Up to and including the line with "6.77 eV per atom |", please reproduce the lines below exactly, beginning with the first.

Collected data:
....................

First-principles data

| formula | symmetry | system | measured | functional | remark | result |
|---|---|---|---|---|---|---|
| InGa2Te3 | C2/m | - | - | HSE06 | - | calculated band gap E_g 1.53 eV |
| CdGaSbTe | R3m | - | - | r2SCAN+rVV10 | - | bulk elastic modulus 48 GPa |
| HgCdBe3Se5 | Cc | - | - | r2SCAN+rVV10 | - | average volume per atom 21.0 Å^3/atom |
| LiMgPO4 (lithium magnesium phosphate) | R3 | - | - | HSE06 | - | net spin moment 0.00 μB/atom |
| BH10Li4N3 | I213 | - | - | HSE06 | - | net spin moment 0.00 μB/atom |
| FGaO3Zn2 | P41 | - | - | r²SCAN | - | G 56 GPa; tensile modulus 150 GPa |
| double perovskite CoNbO6Sr2 | Fm-3m | - | - | r²SCAN | - | calculated density 6.01 g/cc; signed distance to the hull of all other phases (positive above) -18 meV/atom; cohesive energy E_c 5.94 eV per atom |
| GeO6Sn2 | Pnnm | - | - | r²SCAN | - | ΔH_f -1.81 eV per atom |
| Ac3Cu4Ge4(015) slab | Immm | - | - | r²SCAN | - | E_vac − E_F 3.70 eV |
| LuVO3 | Pnma | - | - | r²SCAN | - | calculated density 8.36 g/cc; signed distance to the hull of all other phases (positive above) -13 meV/atom; cohesive energy E_c 6.77 eV per atom |
| Hf2O12PbSc4 | P-1 | - | - | r²SCAN | - | average volume per atom 11.8 Å^3/atom |
| RuSi (ruthenium monosilicide) | Cmcm | - | RuSi (phase not stated): formation enthalpy -84.098 kJ/mol, or -0.43581 eV/atom | r²SCAN | - | ΔH_f -0.50 eV per atom |
| CsTbS2 | P63/mmc | - | - | r2SCAN+rVV10 | 4f levels left out | calculated band gap E_g 2.48 eV |
| B2LuNi3(101) slab | Cmmm | non-spin-polarized | - | r²SCAN | - | E_vac − E_F 4.15 eV |
| S7V8 | Pm | - | - | r²SCAN | - | bulk elastic modulus 89 GPa |
| B12C4Pt3Ti11 | P-3m1 | - | - | r²SCAN | - | net spin moment 0.00 μB/atom |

optB88-vdW//r2SCAN+rVV10 run on non-crystalline SiO2 with 4.1 surface OH groups per square nanometer, reaction nPrCOOH → C4H7O2* + H* (by O-H scission, opening one of the surface's Si-O bonds; nPrCOOH = butanoic acid), 1.45 nm² cell (remark: r2SCAN+rVV10 missed its lab check on barriers; one patch of a glass that a learned potential made; the slab has a lower form) finished: transition-state energy relative to the adsorbed state = 1.33 eV, E_TS relative to the separated reactants = -0.16 eV
DFT-PBEsol run on WC-type tantalum mononitride, Be replacing Ta (remark: not checked against measurements) finished: relaxation volume = -3.0 Å^3, local magnetic moment on the solute atom = 0.0 Bohr magnetons, defect-induced change in total magnetic moment = 0.0 Bohr magnetons, dE_f/dε for biaxial strain in the (001) plane, tension positive = 121 meV/%, slope of defect formation energy vs. axial tensile strain, uniaxial stress in the [100] direction = 43 meV/%
RPBE//rev-vdW-DF2 run on CH3C(O)CHC(C)O(ads) on CoSi2(111) with Si termination (remark: the same calculation in rev-vdW-DF2 missed its lab check; the surface itself rearranges) finished: ΔE_form with CH4, H2O and H2 gases as the energy reference = 7.15 eV
HSE06-D3(BJ) on r2SCAN+rVV10 geometries run on antiparallel bilayer PtSe2 with AbC AcB stacking, under a vertical pressure of 8 GPa, sites lettered from the bottom, anions in capitals (remark: not checked against measurements) finished: electrostatic potential jump from the vacuum below to the vacuum above = 172.3 mV
optB88-vdW//r2SCAN+rVV10 run on amorphous MoO3 with 4.1 OH per nm² (a model of molybdenum's native oxide), inhibitor layer of (dimethylamino)trimethylsilane (bound by SiMe3(NMe2) + H* → SiC3H9* + C2H7N), 1.46 nm² cell (remark: r2SCAN+rVV10 missed its lab check on layers' densities and losses; one patch of a glass that a learned potential made) finished: θ_sat, until sites run out or further molecules gain over 0.6 eV less than the first = 2.7 molecules per nm²
binary-encounter-Bethe (BEB) theory on Hartree-Fock orbitals with an ωB97M-V threshold run on gaseous W(O)H, name: hydridooxotungsten (remark: not checked against measurements; Hartree-Fock's electronic state may differ from DFT's) finished: electron-impact ionization rate constant (Maxwellian EEDF, T_e = 2 eV) = 2.7e-16 m³/s, electron-impact ionization rate constant (Maxwellian EEDF, T_e = 3 eV) = 1.9e-15 m³/s, electron-impact ionization rate constant (Maxwellian EEDF, T_e = 5 eV) = 1.1e-14 m³/s, electron-impact ionization rate constant (Maxwellian EEDF, T_e = 10 eV) = 5.1e-14 m³/s
B2GP-PLYP-D3(BJ)//ωB97X-D3(BJ) run on the gas-phase ion-pair formation e⁻ + Co(CO)2(NO)(N2) → Co(CO)2(NO)⁻ + N2⁺ + e⁻ (remark: not checked against measurements) finished: thermodynamic threshold (T = 0 K) = 14.58 eV
dielectric-dependent range-separated hybrid r2SCAN run on single F atom adsorbed on a suspended h-BN monolayer (remark: depends on the cell's size; such values missed their lab check) finished: donor level (+1/0) above E_v = 0.20 eV, (+1/0) transition level referenced to vacuum = -7.65 eV
PBEsol ΔSCF on r2SCAN+rVV10 geometries run on clean AlN(10-10) surface, Cl atom (in Cl3Si; bonded to Si, and to Al of the surface) of reacted SiCl4 (split into Cl3Si (on Al and N) and Cl (on Al)), coverage 1.08 per nm² (remark: not checked against measurements; other products may be lower) finished: Cl 2p3/2 core-level shift with respect to Si-bound Cl in gaseous SiCl4 = -1.25 eV
HISS run on threefold-coordinated Ga with a dangling bond, bonded to two As and one O, near the interface of Al2O3 on the cation-terminated In0.5Ga0.5As(001) surface, 0.5 Å into the In0.5Ga0.5As from interface 2, the lower cation-terminated (001) face of In0.5Ga0.5As against Al2O3, total charge +1, reaction: Ga-H + H on an anion → bare Ga + H2 (remark: one path at one site in one model; not checked against measurements) finished: energy of the reaction's starting state measured from an isolated uncharged dangling bond, H2 in vacuum and a hole at the In0.5Ga0.5As valence-band top = -2.08 eV, E_saddle w.r.t. isolated dangling bond (q = 0) + H2(g) + hole at the In0.5Ga0.5As VB edge = -1.02 eV, FS energy vs. bare neutral DB, H2(g) and a hole at the In0.5Ga0.5As VB edge = -1.36 eV
DFT (r2SCAN) run on amorphous In-Ga-O with In:Ga = 1:2, O atom (bonded to 3 Ga at 1.85 to 1.94 Å), defect-free, quenched sample 1 (remark: such values missed their lab check; a learned potential made the glass) finished: ¹⁷O QCC (C_Q) = 6.45 MHz, EFG asymmetry parameter η = 0.33
r2SCAN+rVV10 run on amorphous Si36N22C28H54 (SiCN:H, [H] = 39 at.%), reaction Si-C + CH3OH → Si-OCH3 + H-C of one molecule with one Si-C bond, at one 1.89 Å bond picked as typical, with the attacked Si bonded to 3 N and 1 C, and the leaving C to 2 H and 2 Si at angles of 107°, 110° and 115° to the bond, at the transition state (remark: the glass is a bond-switching model) finished: Bader charge on Si at the site of attack = 2.99 e, net Bader charge on the departing C = -1.25 e, atoms-in-molecules (AIM) net charge of the molecule's oxygen = -1.30 e, Bader charge on the transferred H atom = 0.46 e
r2SCAN + Boltzmann transport with a constant mean free path run on LaPdTl (P-62m, no. 189), r2SCAN structure (remark: this method missed its lab check; so anisotropic that a polycrystal's value can lie far from the mean) finished: apparent carrier density 1/(e·abs(⟨R_H⟩)) at 295 K = 1.27 ×10²² cm⁻³, Hall mobility per nm of mean free path at 295 K = 2.60 cm2/V·s
optB88-vdW//rev-vdW-DF2 run on the reaction AlCl* → Al* + Cl* on Rh(111) (remark: this method puts whole depositions too far uphill) finished: reaction energy E_rxn, non-interacting separate adsorbates = 0.60 eV
ωB97X-D3(BJ) run on vapor-phase conversion of SiCl4 and AlH3 into SiHCl3 and AlH2Cl by exchange of ligands finished: ΔS_r(T = 298 K, P = 1 bar) = 28.7 J/(mol K), ΔZPE_rxn = 7.7 kJ mol⁻¹
LAK on r2SCAN geometries run on amorphous phase of In-Ga-Zn-O with 1:1:2 cation stoichiometry, O atom (bonded to 2 In and 2 Zn; 2.92 Å from the defect) at interstitial H (charge -1; as a hydroxyl; nearest metals Zn at 2.5 Å, Zn at 2.5 Å, Zn at 2.6 Å, Ga at 2.7 Å and In at 2.8 Å) (remark: such values missed their lab check; a learned potential made the glass; metals trap two of the electrons, and in HSE06 such forms are almost never as stable as charge +1; includes a lasting rearrangement of the glass) finished: ¹⁷O QCC (C_Q) = 3.71 MHz
transition-state theory on HSE06-D3(BJ)//r2SCAN+rVV10 run on β-Si3N4 (0001) slab with 6.0 surface NH2 and 6.0 surface NH per square nanometer, etch step (*N)2SiF2 + NH3(g) → (*N)SiF2(NH2) + *NH (NH3 breaking the Si-N back bond; once the site has reacted with 1 HF; the site also has a dative bond to *NH2), 1.50 nm² cell (remark: r2SCAN+rVV10 missed its lab check on barriers) finished: log10 r (r in s⁻¹ per free site) from the gas phase at 1 Torr, 25 °C = -17.2, log10 r (r in s⁻¹ per free site) from the gas phase at 1 Torr, 250 °C = -9.2, log10 r (r in s⁻¹ per free site) from the gas phase at 1 Torr, 600 °C = -4.8, lg(k/s⁻¹) at 25 °C, reactant already adsorbed = -13.6, lg(k/s⁻¹) at 250 °C, reactant already adsorbed = -3.0, lg(k/s⁻¹) at 600 °C, reactant already adsorbed = 2.6
DFT-PBEsol run on a stack of amorphous Al2O3 between Mo(110) electrodes with 6.2 more O per nm², interface 2 (remark: one small model of the interface; the same calculation in HSE06 failed its lab check) finished: electron Schottky barrier height at the metal/oxide interface = 0.95 eV
r2SCAN+rVV10 run on wurtzite Al0.75Sc0.25N with Zr on 6.25% of the cation sites and compensating vacancies on 2.08% of the cation sites, stress-free, one quasi-random Al32Sc12Zr3N48 cell, lowest unconstrained path found for polarization reversal in 48 formula units finished: V/N_cation at the transition state = 22.93 Å^3, transition-state c/a ratio = 1.461, calculated E_gap (at the transition state) = 2.71 eV
r2SCAN ΔSCF on r2SCAN+rVV10 geometries run on bare bixbyite In2O3(111), surface In atom (bonded to 5 O, and to N of the adsorbate; 0.7 Å below the adsorbate-free surface's top heavy atom; one of 2 alike) beside the adsorbed product of the step SiMe3(NMe2) → SiMe3* + NMe2*, coverage 0.56 per nm² (remark: its lab check passed, but had no case like this; its calibration, in a metal, may not carry over; the product may have lower forms) finished: In 3d5/2 core-level binding energy (CLBE, from the surface's pre-adsorption vacuum level, aligned to one measured peak) = 449.08 eV
PBEsol on rescaled r2SCAN geometries run on Ni3Si (Pm-3m), neutral Ni vacancy, removed Ni referred to the pure element (remark: not checked against measurements) finished: formation energy E_f = 1.72 eV
DFT (r2SCAN) run on low-density non-crystalline InGaZnO4 (mass density 4.75 g/cm³), O atom (bonded to 1 Ga and 2 Zn; 2.88 Å from the defect) at an O vacancy holding one H (charge +1; as H on metal; the missing O was bonded to 2 In and 1 Ga; nearest metals Ga at 1.7 Å, In at 2.0 Å, In at 2.4 Å, Ga at 3.3 Å and Zn at 3.8 Å) (remark: such values missed their lab check; a learned potential made the glass) finished: ¹⁷O QCC (C_Q) = 4.55 MHz, EFG asymmetry parameter η = 0.81
DD-r2SCAN run on α-Al2O3 (R-3c), interstitial Pt, in its lowest form at each charge (remark: not checked against measurements) finished: donor level (+1/0) above E_v = 5.27 eV, dε(+1/0)/dP, referenced to the VBM = 19 meV/GPa, d(E_C − E_T)/dp, +1/0 level = 32 meV/GPa
DFT (r2SCAN) run on baddeleyite-type hafnium dioxide, Li replacing Hf, net spin 1 μB at charge -2 and 0 μB at charge -3 (remark: one charge is never the lowest (negative U)) finished: mass-weighted displacement ΔQ between charge states -2 and -3 = 2.69 amu^½ Å, maximum atomic displacement between charge states -2 and -3 = 0.20 Å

....................

Exercise answer |
First-principles data

| formula | symmetry | system | measured | functional | remark | result |
|---|---|---|---|---|---|---|
| InGa2Te3 | C2/m | - | - | HSE06 | - | calculated band gap E_g 1.53 eV |
| CdGaSbTe | R3m | - | - | r2SCAN+rVV10 | - | bulk elastic modulus 48 GPa |
| HgCdBe3Se5 | Cc | - | - | r2SCAN+rVV10 | - | average volume per atom 21.0 Å^3/atom |
| LiMgPO4 (lithium magnesium phosphate) | R3 | - | - | HSE06 | - | net spin moment 0.00 μB/atom |
| BH10Li4N3 | I213 | - | - | HSE06 | - | net spin moment 0.00 μB/atom |
| FGaO3Zn2 | P41 | - | - | r²SCAN | - | G 56 GPa; tensile modulus 150 GPa |
| double perovskite CoNbO6Sr2 | Fm-3m | - | - | r²SCAN | - | calculated density 6.01 g/cc; signed distance to the hull of all other phases (positive above) -18 meV/atom; cohesive energy E_c 5.94 eV per atom |
| GeO6Sn2 | Pnnm | - | - | r²SCAN | - | ΔH_f -1.81 eV per atom |
| Ac3Cu4Ge4(015) slab | Immm | - | - | r²SCAN | - | E_vac − E_F 3.70 eV |
| LuVO3 | Pnma | - | - | r²SCAN | - | calculated density 8.36 g/cc; signed distance to the hull of all other phases (positive above) -13 meV/atom; cohesive energy E_c 6.77 eV per atom |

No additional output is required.